For the entries that follow, tally the lines holding the string "formation". Give the total and nothing else.

Start of Given records

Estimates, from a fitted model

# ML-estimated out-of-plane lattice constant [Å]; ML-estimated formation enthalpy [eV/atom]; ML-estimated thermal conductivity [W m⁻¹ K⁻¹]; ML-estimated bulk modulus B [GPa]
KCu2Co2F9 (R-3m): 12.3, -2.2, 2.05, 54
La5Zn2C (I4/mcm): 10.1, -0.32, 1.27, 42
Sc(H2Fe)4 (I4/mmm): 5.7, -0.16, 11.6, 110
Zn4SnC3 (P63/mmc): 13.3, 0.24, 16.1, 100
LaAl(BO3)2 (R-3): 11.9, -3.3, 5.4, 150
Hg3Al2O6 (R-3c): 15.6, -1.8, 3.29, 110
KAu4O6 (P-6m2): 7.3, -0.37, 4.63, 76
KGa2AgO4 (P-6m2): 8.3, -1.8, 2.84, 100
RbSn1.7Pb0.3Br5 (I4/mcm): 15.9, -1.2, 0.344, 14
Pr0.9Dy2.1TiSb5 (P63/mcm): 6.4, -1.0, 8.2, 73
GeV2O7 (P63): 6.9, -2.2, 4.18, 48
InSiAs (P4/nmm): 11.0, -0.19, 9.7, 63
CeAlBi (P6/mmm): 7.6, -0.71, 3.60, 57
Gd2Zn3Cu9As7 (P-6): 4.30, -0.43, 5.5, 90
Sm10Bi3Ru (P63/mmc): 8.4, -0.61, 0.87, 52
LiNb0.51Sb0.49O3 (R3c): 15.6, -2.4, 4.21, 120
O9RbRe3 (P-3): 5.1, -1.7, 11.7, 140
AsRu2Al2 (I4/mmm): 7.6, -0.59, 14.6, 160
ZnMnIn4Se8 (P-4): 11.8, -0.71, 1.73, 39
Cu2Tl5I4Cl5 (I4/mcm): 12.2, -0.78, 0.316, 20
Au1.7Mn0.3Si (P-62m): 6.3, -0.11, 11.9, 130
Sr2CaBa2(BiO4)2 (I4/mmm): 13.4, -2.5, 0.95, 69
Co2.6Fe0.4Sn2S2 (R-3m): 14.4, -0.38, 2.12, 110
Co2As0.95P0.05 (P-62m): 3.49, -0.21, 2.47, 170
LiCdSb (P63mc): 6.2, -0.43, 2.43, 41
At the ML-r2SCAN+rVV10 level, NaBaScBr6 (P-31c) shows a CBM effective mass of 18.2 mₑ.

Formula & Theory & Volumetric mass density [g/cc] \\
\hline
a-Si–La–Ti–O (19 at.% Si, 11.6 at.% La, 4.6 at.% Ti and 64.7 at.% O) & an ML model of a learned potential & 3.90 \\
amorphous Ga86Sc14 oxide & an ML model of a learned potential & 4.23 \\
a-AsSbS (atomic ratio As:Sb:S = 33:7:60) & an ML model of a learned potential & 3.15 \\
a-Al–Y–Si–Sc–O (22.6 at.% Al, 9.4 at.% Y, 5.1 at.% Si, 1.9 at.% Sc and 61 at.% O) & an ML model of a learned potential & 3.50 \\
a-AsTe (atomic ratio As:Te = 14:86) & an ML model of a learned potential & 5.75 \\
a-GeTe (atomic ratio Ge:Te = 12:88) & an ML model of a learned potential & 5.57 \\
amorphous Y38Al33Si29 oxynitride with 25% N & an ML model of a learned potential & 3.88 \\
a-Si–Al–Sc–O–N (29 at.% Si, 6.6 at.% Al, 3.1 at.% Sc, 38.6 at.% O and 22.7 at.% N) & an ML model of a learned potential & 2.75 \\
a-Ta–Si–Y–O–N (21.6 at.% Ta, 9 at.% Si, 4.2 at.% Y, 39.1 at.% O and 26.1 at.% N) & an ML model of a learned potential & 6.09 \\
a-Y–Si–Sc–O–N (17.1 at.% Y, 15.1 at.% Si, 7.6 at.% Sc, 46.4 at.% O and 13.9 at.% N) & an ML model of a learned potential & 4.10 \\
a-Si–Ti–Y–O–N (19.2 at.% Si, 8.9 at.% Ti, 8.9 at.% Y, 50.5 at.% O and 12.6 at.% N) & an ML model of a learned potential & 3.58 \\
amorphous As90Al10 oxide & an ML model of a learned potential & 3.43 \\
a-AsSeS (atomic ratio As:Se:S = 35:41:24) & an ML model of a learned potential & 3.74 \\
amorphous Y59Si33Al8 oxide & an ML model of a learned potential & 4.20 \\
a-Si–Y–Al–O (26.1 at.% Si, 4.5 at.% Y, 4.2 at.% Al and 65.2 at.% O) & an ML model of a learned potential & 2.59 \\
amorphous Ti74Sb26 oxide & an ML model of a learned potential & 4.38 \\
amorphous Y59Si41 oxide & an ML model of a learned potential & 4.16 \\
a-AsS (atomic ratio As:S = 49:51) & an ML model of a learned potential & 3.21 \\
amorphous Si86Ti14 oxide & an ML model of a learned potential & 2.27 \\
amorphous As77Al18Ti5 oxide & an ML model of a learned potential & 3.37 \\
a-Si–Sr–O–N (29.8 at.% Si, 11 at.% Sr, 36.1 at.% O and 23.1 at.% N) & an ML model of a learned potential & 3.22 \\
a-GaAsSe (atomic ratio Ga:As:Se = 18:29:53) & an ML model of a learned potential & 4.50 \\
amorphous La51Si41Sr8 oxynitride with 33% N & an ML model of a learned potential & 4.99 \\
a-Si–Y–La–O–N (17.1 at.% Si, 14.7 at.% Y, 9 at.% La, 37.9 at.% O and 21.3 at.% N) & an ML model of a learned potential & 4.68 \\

End of Given records
Start of Given records

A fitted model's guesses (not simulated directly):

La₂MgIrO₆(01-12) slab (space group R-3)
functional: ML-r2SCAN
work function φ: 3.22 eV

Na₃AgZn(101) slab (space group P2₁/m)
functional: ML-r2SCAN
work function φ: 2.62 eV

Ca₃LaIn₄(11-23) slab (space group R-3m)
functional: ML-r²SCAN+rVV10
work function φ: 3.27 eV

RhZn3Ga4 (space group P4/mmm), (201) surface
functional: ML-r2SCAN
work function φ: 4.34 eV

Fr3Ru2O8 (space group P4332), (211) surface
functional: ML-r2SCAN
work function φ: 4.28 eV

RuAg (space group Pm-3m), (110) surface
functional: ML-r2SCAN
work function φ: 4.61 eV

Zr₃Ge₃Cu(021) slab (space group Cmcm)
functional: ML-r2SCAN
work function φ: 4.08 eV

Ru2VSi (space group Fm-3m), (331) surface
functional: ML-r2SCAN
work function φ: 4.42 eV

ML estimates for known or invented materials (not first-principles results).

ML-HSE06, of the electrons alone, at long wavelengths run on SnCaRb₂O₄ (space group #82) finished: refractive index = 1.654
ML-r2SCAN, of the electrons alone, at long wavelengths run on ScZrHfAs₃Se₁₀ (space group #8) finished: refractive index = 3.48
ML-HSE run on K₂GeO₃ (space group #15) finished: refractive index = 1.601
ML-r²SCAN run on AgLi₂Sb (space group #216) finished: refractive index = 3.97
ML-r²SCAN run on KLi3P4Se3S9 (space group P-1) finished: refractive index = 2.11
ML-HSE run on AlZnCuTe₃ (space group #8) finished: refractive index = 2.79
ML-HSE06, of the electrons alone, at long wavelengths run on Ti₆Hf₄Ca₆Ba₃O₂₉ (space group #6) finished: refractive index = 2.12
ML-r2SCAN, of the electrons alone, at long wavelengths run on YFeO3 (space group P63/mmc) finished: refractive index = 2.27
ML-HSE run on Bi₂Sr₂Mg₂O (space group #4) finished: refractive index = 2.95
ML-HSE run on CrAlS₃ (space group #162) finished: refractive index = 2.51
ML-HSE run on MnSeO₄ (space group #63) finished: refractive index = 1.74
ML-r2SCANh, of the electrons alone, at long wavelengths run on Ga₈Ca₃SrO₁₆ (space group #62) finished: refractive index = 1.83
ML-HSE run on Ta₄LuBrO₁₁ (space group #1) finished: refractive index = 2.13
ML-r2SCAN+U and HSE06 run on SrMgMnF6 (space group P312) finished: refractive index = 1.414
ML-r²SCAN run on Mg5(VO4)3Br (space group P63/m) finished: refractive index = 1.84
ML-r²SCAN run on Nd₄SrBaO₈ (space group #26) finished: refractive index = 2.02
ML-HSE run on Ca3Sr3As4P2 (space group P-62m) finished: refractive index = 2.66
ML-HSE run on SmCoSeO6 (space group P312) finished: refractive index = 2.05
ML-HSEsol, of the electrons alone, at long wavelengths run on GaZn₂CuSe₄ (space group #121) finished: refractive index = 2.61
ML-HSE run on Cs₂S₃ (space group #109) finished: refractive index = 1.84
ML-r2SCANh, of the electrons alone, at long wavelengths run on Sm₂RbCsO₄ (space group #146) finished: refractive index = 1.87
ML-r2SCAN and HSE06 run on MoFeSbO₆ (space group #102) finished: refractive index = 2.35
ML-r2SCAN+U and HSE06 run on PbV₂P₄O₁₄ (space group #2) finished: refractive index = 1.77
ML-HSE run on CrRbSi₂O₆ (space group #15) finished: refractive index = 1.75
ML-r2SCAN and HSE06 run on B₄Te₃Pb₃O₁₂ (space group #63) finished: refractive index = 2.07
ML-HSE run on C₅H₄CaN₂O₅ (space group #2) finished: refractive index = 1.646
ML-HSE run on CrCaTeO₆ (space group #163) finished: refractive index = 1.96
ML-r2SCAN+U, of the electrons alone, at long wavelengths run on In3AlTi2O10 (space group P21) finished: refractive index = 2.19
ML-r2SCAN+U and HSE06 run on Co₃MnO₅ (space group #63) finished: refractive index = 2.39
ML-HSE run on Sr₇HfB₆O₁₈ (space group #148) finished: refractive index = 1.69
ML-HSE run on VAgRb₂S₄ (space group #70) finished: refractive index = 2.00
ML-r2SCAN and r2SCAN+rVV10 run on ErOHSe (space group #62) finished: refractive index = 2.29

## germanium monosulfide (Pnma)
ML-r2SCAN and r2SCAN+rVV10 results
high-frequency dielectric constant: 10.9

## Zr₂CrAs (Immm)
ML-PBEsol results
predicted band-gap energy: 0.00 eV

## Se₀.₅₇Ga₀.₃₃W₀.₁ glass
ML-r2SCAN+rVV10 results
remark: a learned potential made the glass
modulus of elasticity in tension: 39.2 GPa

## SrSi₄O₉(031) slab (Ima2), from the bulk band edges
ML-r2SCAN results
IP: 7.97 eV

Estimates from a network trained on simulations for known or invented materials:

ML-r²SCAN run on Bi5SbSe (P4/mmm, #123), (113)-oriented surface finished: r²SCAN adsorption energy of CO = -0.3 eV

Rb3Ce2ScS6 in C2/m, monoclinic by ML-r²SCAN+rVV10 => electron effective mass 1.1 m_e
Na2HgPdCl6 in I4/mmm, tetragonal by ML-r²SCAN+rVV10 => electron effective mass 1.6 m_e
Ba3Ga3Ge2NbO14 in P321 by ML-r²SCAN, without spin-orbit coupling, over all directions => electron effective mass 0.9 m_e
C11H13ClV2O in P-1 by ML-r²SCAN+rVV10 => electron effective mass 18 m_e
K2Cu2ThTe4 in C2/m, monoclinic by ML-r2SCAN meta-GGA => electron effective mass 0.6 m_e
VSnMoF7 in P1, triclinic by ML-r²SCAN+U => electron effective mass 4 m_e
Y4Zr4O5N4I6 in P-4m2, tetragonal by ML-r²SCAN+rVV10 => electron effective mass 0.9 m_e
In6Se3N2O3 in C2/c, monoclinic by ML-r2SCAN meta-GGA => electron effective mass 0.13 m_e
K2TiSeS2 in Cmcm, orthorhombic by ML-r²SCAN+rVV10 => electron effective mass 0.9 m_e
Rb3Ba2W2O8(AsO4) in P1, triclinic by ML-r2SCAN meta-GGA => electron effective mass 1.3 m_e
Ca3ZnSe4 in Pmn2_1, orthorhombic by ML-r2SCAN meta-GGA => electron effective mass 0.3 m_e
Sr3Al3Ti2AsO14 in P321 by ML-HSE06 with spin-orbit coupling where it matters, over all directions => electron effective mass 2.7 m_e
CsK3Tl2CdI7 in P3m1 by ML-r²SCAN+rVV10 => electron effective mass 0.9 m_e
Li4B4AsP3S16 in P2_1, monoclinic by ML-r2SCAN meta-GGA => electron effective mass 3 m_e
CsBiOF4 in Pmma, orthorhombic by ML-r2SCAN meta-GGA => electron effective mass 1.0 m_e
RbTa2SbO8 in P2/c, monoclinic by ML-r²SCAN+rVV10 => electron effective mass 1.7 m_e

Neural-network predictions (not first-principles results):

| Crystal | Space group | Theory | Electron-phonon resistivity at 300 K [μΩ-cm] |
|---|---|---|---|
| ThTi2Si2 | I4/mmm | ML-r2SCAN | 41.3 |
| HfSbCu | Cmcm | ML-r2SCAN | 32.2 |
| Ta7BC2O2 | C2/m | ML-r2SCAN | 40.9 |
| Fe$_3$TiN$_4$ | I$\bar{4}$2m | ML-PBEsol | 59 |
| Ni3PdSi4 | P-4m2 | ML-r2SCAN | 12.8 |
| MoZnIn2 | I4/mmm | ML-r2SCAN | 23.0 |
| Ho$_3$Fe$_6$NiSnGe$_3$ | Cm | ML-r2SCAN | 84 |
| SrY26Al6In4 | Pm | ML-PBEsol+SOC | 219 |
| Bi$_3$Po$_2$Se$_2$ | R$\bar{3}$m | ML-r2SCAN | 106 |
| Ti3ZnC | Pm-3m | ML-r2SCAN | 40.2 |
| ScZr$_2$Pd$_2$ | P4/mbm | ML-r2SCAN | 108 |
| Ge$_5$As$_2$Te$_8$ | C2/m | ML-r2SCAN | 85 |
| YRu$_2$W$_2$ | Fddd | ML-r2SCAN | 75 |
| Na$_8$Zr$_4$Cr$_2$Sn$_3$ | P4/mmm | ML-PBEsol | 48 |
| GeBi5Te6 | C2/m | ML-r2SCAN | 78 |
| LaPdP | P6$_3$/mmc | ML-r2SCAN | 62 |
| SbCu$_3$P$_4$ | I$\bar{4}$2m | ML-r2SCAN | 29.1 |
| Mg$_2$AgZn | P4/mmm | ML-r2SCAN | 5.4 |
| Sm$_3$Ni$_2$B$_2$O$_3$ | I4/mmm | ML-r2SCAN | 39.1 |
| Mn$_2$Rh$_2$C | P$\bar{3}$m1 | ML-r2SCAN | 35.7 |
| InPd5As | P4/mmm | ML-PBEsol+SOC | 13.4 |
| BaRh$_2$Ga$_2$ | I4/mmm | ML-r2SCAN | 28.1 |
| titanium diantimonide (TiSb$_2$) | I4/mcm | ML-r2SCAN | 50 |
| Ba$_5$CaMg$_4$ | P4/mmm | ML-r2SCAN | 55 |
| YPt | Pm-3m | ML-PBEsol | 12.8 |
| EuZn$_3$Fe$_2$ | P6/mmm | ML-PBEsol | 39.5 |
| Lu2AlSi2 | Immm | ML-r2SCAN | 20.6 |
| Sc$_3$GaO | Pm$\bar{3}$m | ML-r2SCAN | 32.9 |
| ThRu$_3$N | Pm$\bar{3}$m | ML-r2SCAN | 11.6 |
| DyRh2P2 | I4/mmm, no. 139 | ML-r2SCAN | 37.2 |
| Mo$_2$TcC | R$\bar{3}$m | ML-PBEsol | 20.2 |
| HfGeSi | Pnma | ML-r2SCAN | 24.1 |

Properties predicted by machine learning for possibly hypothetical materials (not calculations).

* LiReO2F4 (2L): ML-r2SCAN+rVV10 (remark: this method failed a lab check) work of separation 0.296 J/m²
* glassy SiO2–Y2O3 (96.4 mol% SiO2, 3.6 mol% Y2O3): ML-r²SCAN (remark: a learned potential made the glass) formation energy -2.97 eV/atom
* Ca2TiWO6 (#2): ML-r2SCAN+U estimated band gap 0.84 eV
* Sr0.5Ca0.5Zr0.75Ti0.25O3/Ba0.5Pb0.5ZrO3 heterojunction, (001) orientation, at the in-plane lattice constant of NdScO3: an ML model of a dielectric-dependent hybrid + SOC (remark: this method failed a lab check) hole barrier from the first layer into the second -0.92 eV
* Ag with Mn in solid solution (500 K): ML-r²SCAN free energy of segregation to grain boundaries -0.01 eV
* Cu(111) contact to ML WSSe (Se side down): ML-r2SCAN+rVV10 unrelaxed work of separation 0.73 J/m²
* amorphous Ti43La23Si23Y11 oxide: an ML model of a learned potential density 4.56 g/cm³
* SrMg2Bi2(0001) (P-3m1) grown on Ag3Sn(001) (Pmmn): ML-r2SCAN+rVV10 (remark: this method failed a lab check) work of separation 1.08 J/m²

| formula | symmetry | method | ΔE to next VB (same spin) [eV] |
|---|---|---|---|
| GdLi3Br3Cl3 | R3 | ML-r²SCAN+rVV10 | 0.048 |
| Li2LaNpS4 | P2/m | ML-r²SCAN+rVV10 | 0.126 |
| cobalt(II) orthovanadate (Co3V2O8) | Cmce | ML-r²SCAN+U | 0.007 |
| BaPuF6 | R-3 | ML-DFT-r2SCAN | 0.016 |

End of Given records
Start of Given records

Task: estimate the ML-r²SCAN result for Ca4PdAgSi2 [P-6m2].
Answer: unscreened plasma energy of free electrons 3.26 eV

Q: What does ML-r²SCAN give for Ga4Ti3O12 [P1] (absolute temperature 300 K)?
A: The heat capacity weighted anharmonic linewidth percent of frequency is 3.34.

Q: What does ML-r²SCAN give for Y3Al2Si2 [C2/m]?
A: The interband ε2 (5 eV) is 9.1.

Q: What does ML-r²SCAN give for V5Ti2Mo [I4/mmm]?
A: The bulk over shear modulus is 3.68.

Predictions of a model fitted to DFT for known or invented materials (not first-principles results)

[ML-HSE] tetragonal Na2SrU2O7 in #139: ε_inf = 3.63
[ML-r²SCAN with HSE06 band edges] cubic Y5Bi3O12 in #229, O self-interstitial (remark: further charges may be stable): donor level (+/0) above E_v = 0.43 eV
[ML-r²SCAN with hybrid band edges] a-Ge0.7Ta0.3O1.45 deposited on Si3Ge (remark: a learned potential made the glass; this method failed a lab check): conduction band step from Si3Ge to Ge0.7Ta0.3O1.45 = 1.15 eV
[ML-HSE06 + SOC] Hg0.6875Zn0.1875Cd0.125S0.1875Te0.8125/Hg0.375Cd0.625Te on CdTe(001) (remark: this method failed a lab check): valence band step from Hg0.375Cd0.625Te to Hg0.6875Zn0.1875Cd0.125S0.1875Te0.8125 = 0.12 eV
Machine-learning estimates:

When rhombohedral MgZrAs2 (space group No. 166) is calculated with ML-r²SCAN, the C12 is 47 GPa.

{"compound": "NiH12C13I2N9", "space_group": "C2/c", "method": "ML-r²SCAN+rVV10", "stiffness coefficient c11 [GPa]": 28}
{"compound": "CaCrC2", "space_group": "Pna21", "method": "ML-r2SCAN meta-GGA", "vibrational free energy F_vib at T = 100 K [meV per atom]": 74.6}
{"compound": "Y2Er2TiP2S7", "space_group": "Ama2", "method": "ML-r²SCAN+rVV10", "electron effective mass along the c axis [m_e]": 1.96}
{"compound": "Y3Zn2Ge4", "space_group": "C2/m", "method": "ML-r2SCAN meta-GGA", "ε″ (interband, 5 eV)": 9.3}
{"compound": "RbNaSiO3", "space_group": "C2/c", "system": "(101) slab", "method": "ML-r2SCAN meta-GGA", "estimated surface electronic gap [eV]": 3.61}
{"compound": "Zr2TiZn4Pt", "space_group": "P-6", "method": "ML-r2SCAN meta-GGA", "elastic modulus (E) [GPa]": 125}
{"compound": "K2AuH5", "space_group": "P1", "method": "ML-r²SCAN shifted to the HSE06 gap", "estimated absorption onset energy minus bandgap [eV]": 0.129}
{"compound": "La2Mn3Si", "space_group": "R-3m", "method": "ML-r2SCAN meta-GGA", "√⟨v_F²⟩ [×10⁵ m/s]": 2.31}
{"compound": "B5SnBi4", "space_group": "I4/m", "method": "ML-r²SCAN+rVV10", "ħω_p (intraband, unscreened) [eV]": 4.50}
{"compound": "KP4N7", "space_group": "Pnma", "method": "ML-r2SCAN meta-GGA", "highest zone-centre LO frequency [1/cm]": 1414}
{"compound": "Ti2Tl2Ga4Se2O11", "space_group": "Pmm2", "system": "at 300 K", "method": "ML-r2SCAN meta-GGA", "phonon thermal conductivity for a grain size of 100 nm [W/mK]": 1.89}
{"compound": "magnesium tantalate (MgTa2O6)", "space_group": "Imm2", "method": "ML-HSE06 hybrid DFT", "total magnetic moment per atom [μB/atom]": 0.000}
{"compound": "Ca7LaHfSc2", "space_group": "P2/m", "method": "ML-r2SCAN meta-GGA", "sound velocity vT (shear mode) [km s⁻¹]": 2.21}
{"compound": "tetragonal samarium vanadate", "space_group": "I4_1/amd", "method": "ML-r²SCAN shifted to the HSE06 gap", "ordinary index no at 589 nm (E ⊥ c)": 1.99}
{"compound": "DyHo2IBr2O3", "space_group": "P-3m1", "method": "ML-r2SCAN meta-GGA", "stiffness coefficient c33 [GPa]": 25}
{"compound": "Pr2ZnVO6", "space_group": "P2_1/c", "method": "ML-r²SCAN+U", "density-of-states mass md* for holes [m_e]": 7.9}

End of Given records

◆ Written reply ◆
2